▸ **Problem to work on**:
From the entries that follow, reproduce exactly and only the lines from the line with "DFT (r2SCAN) run on Ca4RuIr2" to the line with "DFT (r2SCAN) run on HfCrAs2", endpoints included.

(Records Opens)

DFT results

DFT (r2SCAN) run on CaScPd2 (P4/mmm) finished: absorption cross section per unit volume of a small sphere in water from 400 to 700 nm = 37 μm²/μm³, absorption cross section per unit volume of a small sphere in water from 700 to 1350 nm = 4.8 μm²/μm³
DFT (r2SCAN) run on Ca4RuIr2 (C2/m) finished: absorption cross section per unit volume of a small sphere in water from 400 to 700 nm = 9.6 μm²/μm³, absorption cross section per unit volume of a small sphere in water from 700 to 1350 nm = 4.5 μm²/μm³
DFT (r2SCAN) run on BaIrPdGa2 (P4/nmm) finished: absorption cross section per unit volume of a small sphere in water from 400 to 700 nm = 20 μm²/μm³, absorption cross section per unit volume of a small sphere in water from 700 to 1350 nm = 6.0 μm²/μm³
DFT (r2SCAN) run on HfCrAs2 (P-3m1) finished: absorption cross section per unit volume of a small sphere in water from 400 to 700 nm = 16 μm²/μm³, absorption cross section per unit volume of a small sphere in water from 700 to 1350 nm = 6.2 μm²/μm³
DFT (r2SCAN) run on RhPtSb2 (P-3m1) finished: absorption cross section per unit volume of a small sphere in water from 400 to 700 nm = 22 μm²/μm³, absorption cross section per unit volume of a small sphere in water from 700 to 1350 nm = 5.4 μm²/μm³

(Records Closes)

▸ **Final answer**:
DFT (r2SCAN) run on Ca4RuIr2 (C2/m) finished: absorption cross section per unit volume of a small sphere in water from 400 to 700 nm = 9.6 μm²/μm³, absorption cross section per unit volume of a small sphere in water from 700 to 1350 nm = 4.5 μm²/μm³
DFT (r2SCAN) run on BaIrPdGa2 (P4/nmm) finished: absorption cross section per unit volume of a small sphere in water from 400 to 700 nm = 20 μm²/μm³, absorption cross section per unit volume of a small sphere in water from 700 to 1350 nm = 6.0 μm²/μm³
DFT (r2SCAN) run on HfCrAs2 (P-3m1) finished: absorption cross section per unit volume of a small sphere in water from 400 to 700 nm = 16 μm²/μm³, absorption cross section per unit volume of a small sphere in water from 700 to 1350 nm = 6.2 μm²/μm³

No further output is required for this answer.